Assignment:
In the listing below, the answer starts at the line that has "A: The Gibbs free energy of grain boundary segregation is 0.00" and stops after the line that has "Output of a"; please repeat that part exactly and nothing more.

[Entries supplied Boundary: Start]

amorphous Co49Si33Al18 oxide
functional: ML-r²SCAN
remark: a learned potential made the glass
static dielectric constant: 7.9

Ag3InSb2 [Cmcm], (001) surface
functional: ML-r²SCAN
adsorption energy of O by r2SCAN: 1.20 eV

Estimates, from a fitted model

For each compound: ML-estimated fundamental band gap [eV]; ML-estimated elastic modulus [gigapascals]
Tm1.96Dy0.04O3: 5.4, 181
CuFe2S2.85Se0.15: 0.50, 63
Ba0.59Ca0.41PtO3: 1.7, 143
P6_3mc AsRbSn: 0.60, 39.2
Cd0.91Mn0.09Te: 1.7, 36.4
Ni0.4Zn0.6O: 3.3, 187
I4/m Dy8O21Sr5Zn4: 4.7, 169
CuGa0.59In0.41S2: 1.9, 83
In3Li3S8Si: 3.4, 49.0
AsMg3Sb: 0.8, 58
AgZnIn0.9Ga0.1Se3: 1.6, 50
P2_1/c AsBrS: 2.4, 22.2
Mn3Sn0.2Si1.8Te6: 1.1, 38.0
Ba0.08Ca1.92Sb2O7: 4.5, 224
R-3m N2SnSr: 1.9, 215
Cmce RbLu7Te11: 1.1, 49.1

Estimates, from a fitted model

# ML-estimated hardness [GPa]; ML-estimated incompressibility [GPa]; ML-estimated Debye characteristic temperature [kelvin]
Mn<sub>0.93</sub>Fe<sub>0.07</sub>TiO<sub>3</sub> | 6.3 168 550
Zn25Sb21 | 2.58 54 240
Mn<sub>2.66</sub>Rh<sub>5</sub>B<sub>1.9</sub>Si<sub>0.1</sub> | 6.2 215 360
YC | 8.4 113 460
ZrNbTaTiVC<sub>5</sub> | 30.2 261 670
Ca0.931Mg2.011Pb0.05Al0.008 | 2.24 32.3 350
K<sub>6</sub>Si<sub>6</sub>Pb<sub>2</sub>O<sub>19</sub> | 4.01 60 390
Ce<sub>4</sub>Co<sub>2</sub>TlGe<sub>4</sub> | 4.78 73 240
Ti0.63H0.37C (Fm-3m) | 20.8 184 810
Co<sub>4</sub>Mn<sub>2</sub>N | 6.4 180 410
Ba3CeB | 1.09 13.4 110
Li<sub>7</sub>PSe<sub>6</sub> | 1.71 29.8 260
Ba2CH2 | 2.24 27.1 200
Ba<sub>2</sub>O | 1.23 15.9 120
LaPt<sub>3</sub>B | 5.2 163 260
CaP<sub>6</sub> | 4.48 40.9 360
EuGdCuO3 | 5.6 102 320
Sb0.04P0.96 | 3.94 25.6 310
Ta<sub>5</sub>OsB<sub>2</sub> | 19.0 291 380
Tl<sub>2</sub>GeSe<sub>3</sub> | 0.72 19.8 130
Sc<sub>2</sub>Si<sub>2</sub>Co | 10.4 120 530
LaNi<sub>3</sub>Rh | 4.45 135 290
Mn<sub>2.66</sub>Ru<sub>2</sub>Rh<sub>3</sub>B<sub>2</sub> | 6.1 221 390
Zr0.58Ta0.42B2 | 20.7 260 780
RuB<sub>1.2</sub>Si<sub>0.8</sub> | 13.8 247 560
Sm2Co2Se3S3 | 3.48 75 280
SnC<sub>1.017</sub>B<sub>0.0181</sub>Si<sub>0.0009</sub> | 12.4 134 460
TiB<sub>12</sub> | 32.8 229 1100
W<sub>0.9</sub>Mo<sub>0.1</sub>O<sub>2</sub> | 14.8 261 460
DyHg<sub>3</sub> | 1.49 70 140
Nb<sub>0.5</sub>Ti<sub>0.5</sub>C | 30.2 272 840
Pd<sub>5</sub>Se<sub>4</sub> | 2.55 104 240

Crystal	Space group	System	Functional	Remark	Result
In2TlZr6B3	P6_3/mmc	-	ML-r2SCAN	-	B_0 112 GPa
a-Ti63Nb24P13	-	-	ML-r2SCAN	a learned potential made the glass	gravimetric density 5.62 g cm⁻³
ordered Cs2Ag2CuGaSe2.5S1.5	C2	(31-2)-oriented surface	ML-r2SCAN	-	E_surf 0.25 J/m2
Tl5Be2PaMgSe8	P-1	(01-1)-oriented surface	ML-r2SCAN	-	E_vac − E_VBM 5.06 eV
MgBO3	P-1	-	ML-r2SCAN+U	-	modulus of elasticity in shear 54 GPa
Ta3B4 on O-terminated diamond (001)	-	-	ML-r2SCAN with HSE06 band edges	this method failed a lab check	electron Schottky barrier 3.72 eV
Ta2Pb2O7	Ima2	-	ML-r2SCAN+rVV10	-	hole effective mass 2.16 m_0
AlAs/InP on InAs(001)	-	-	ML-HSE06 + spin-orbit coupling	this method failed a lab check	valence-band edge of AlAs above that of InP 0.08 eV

[Entries supplied Boundary: End]
[Entries supplied Boundary: Start]

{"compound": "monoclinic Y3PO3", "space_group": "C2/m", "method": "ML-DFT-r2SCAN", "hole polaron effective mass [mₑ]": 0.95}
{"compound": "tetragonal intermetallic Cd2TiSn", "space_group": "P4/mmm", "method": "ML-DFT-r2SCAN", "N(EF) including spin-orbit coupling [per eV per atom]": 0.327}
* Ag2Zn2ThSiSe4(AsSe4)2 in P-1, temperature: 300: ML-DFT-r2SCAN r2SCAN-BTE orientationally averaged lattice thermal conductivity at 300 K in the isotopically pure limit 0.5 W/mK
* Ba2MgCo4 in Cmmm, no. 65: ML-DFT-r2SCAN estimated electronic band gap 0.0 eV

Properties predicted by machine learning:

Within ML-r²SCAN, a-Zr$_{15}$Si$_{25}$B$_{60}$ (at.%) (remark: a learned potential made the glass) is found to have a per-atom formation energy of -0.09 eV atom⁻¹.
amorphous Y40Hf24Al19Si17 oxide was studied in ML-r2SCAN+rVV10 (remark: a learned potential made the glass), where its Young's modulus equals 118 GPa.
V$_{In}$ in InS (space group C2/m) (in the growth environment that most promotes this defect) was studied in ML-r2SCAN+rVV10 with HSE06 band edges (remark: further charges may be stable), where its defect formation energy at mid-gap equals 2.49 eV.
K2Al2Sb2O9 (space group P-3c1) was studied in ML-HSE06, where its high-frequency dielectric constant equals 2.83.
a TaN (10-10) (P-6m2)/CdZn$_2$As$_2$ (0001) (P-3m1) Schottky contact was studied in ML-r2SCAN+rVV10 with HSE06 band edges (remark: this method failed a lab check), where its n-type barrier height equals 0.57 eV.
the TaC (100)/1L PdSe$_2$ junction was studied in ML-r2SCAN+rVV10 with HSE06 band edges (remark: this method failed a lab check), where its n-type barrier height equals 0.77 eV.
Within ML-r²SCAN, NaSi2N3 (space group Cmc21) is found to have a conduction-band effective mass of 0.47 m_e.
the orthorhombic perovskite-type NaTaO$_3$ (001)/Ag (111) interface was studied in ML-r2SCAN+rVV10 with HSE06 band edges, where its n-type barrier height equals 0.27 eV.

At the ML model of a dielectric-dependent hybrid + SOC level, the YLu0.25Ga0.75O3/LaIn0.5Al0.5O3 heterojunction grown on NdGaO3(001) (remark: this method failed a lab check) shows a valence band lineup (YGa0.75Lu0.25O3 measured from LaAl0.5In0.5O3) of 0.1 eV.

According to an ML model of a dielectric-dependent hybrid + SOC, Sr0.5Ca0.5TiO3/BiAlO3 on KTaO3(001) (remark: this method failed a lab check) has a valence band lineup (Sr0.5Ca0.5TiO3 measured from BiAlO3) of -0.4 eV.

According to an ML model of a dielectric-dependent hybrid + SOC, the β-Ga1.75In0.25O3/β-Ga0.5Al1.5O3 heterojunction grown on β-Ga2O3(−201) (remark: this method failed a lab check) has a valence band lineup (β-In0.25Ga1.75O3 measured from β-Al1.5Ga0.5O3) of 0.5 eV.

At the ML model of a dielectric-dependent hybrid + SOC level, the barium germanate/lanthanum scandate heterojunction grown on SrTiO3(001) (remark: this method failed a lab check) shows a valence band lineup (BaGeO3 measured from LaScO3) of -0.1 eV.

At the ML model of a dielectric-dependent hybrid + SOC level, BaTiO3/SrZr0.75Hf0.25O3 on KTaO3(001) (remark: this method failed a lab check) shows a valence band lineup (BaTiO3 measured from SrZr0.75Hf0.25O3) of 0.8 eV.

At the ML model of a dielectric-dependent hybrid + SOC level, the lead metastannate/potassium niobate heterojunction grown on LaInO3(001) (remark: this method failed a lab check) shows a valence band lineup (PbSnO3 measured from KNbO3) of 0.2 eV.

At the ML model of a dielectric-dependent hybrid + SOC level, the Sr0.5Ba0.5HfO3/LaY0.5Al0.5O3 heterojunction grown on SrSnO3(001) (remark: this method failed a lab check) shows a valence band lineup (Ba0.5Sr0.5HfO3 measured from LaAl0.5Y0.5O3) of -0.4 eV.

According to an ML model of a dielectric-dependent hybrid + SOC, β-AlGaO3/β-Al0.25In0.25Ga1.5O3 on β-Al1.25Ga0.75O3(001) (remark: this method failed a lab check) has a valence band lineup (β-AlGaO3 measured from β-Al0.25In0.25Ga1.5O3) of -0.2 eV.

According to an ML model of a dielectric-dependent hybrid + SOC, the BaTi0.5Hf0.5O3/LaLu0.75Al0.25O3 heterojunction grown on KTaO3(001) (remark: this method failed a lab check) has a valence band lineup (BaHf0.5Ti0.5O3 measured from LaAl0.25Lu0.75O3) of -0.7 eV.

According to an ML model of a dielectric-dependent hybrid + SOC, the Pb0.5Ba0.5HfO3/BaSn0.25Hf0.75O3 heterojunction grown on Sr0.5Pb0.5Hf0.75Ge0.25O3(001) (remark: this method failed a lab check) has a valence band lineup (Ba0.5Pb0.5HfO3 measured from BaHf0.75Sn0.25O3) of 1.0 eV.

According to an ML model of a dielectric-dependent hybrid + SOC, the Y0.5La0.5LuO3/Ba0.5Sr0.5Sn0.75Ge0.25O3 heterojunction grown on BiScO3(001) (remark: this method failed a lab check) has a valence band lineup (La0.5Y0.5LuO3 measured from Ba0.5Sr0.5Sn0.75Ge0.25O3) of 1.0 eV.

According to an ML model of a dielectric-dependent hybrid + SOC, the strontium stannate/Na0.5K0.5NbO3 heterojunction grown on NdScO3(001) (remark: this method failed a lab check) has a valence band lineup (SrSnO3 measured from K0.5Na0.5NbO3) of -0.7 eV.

[Entries supplied Boundary: End]
[Entries supplied Boundary: Start]

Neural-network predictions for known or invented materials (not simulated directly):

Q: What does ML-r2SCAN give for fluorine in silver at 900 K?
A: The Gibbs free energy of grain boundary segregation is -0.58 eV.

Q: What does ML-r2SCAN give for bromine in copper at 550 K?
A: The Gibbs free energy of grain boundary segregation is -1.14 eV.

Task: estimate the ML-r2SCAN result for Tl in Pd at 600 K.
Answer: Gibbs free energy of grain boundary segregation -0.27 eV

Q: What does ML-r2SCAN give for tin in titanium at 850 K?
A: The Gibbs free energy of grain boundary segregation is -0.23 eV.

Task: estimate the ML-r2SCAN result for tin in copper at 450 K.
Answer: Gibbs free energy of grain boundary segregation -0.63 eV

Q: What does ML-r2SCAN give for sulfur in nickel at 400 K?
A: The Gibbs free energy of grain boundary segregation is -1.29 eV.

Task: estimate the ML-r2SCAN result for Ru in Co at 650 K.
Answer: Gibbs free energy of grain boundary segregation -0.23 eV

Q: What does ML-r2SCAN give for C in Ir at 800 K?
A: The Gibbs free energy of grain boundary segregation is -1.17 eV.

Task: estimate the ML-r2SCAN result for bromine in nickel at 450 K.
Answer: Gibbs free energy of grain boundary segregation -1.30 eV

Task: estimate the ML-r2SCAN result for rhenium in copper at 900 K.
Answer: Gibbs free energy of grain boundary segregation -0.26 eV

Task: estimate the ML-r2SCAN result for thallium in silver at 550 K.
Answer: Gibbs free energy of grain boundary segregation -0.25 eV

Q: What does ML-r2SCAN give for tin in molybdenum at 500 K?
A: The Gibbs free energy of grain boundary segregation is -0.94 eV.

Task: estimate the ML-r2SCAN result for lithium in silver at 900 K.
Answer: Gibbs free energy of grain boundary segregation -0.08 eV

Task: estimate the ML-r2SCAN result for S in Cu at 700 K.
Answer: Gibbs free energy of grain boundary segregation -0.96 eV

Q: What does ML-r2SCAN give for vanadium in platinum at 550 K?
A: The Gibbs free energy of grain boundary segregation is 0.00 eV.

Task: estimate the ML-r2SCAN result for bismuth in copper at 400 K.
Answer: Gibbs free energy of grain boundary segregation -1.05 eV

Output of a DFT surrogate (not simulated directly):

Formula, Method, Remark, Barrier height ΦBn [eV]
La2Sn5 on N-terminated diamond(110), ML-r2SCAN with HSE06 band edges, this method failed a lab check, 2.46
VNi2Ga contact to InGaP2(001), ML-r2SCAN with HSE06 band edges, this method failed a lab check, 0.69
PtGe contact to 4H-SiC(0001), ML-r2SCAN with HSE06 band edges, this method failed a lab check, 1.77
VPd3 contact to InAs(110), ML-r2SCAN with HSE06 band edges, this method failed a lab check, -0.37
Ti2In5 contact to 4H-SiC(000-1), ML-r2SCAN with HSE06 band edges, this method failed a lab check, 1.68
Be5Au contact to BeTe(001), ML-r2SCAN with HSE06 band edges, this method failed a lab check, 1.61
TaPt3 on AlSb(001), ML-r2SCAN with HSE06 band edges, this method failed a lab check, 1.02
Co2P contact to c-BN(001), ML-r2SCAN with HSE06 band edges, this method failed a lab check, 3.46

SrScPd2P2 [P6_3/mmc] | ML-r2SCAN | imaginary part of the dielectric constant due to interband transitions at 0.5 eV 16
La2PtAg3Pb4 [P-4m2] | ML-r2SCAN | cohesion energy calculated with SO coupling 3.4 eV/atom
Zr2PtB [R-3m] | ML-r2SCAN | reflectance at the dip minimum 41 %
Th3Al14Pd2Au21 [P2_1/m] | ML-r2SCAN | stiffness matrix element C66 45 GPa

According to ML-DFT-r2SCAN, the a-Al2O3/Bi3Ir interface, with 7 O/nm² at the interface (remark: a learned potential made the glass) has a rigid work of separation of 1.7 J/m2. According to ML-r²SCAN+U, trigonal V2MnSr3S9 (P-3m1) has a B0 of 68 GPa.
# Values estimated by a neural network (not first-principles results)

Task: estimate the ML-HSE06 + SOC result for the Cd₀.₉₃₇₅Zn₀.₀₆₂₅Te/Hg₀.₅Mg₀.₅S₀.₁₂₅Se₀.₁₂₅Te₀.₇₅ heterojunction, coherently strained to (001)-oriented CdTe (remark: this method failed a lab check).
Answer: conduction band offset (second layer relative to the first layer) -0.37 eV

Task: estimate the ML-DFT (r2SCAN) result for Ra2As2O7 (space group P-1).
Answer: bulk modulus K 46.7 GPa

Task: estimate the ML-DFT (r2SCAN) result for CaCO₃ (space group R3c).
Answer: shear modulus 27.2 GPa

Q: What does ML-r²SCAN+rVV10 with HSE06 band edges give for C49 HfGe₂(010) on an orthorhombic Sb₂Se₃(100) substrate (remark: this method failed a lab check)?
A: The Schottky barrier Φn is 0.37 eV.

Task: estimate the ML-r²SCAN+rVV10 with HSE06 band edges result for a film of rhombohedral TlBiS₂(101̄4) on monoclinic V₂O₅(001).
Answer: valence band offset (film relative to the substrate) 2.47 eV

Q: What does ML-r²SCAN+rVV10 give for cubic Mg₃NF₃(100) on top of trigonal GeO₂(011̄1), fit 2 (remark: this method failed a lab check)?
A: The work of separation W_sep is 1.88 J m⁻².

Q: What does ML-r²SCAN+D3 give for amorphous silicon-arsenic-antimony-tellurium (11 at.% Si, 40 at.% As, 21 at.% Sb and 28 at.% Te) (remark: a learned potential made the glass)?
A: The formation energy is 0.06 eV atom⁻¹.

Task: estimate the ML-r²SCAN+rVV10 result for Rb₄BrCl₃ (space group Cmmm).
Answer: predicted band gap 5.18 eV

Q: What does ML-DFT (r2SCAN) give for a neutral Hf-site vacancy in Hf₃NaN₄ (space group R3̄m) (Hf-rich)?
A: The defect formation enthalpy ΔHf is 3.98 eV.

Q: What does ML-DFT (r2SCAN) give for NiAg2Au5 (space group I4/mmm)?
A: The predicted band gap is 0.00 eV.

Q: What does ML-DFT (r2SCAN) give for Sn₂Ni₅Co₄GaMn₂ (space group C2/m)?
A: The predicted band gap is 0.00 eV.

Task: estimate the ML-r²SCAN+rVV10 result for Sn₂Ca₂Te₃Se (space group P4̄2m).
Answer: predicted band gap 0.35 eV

[Entries supplied Boundary: End]

Result:
A: The Gibbs free energy of grain boundary segregation is 0.00 eV.

Task: estimate the ML-r2SCAN result for bismuth in copper at 400 K.
Answer: Gibbs free energy of grain boundary segregation -1.05 eV

Output of a DFT surrogate (not simulated directly):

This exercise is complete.